EXERCISE:
Search the material for the word "measurements" and copy each line that holds it.

PROVIDED RECORDS:
Calculated properties

Formula, Case, Functional, Remark, Reaction energy for dissociation at 0 K [eV]
gas-phase bond cleavage in CoCl(CO)3⁻ yielding Co(CO)3 + Cl⁻, -, ωB97M-V//ωB97X-D3(BJ), not checked against measurements, 1.72
gas-phase dissociation CF3CHFCHF2⁻ (much stretched) → CHF2CFCF3⁻ + H, "parent molecule: 1,1,1,2,3,3-hexafluoropropane", ωB97M-V//ωB97X-D3(BJ), not checked against measurements, 1.99
the gas-phase dissociation SeO⁺ → Se⁺ + O, -, ωB97M-V//ωB97X-D3(BJ), not checked against measurements, 4.00
the gas-phase dissociation B(OEt)⁺ → B + OEt⁺ (rearranged), -, ωB97M-V//ωB97X-D3(BJ), not checked against measurements, 3.73
gas-phase dissociation nPrSH⁻ (in loosely held pieces) → C2H5 + CH2SH⁻, parent molecule: 1-propanethiol, ωB97M-V//ωB97X-D3(BJ), not checked against measurements; the ion is at best metastable, 2.27
removal of a neutral NH3 fragment from TiF3(NH3)⁺ in vacuum to leave TiF3⁺, -, ωB97M-V//ωB97X-D3(BJ), not checked against measurements, 3.18
reaction RhO⁻(g) → Rh(g) + O⁻(g), -, ωB97M-V//ωB97X-D3(BJ), "not checked against measurements; unsure, as CCSD(T) disagrees; may be wrong, to judge by measurements; a ground state's spin is unsure; an atom's spin-orbit lowering may be too small", 3.78
removal of one neutral hydrogen atom from gaseous AlH2(SiH3)⁻ to leave AlH(SiH3)⁻, -, ωB97M-V//ωB97X-D3(BJ), not checked against measurements, 2.70
gas-phase dissociation CHF=CH⁻ → CHF + CH⁻, parent molecule: 2-fluorovinyl radical, ωB97M-V//ωB97X-D3(BJ), not checked against measurements, 6.65
the gas-phase dissociation InMe(NMe3)⁺ → In(NMe3) + CH3⁺, -, ωB97M-V//ωB97X-D3(BJ), not checked against measurements, 5.67
gas-phase dissociation AlH2(SiMe3)⁺ → AlH2⁺ + SiMe3, -, ωB97M-V//ωB97X-D3(BJ), not checked against measurements, 2.00
gas-phase dissociation InMe(NH2)2⁻ → InMe(NH2)⁻ + NH2, -, ωB97M-V//ωB97X-D3(BJ), not checked against measurements; a structure keeps a stray imaginary mode, 1.96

EXERCISE RESULT:
gas-phase bond cleavage in CoCl(CO)3⁻ yielding Co(CO)3 + Cl⁻, -, ωB97M-V//ωB97X-D3(BJ), not checked against measurements, 1.72
gas-phase dissociation CF3CHFCHF2⁻ (much stretched) → CHF2CFCF3⁻ + H, "parent molecule: 1,1,1,2,3,3-hexafluoropropane", ωB97M-V//ωB97X-D3(BJ), not checked against measurements, 1.99
the gas-phase dissociation SeO⁺ → Se⁺ + O, -, ωB97M-V//ωB97X-D3(BJ), not checked against measurements, 4.00
the gas-phase dissociation B(OEt)⁺ → B + OEt⁺ (rearranged), -, ωB97M-V//ωB97X-D3(BJ), not checked against measurements, 3.73
gas-phase dissociation nPrSH⁻ (in loosely held pieces) → C2H5 + CH2SH⁻, parent molecule: 1-propanethiol, ωB97M-V//ωB97X-D3(BJ), not checked against measurements; the ion is at best metastable, 2.27
removal of a neutral NH3 fragment from TiF3(NH3)⁺ in vacuum to leave TiF3⁺, -, ωB97M-V//ωB97X-D3(BJ), not checked against measurements, 3.18
reaction RhO⁻(g) → Rh(g) + O⁻(g), -, ωB97M-V//ωB97X-D3(BJ), "not checked against measurements; unsure, as CCSD(T) disagrees; may be wrong, to judge by measurements; a ground state's spin is unsure; an atom's spin-orbit lowering may be too small", 3.78
removal of one neutral hydrogen atom from gaseous AlH2(SiH3)⁻ to leave AlH(SiH3)⁻, -, ωB97M-V//ωB97X-D3(BJ), not checked against measurements, 2.70
gas-phase dissociation CHF=CH⁻ → CHF + CH⁻, parent molecule: 2-fluorovinyl radical, ωB97M-V//ωB97X-D3(BJ), not checked against measurements, 6.65
the gas-phase dissociation InMe(NMe3)⁺ → In(NMe3) + CH3⁺, -, ωB97M-V//ωB97X-D3(BJ), not checked against measurements, 5.67
gas-phase dissociation AlH2(SiMe3)⁺ → AlH2⁺ + SiMe3, -, ωB97M-V//ωB97X-D3(BJ), not checked against measurements, 2.00
gas-phase dissociation InMe(NH2)2⁻ → InMe(NH2)⁻ + NH2, -, ωB97M-V//ωB97X-D3(BJ), not checked against measurements; a structure keeps a stray imaginary mode, 1.96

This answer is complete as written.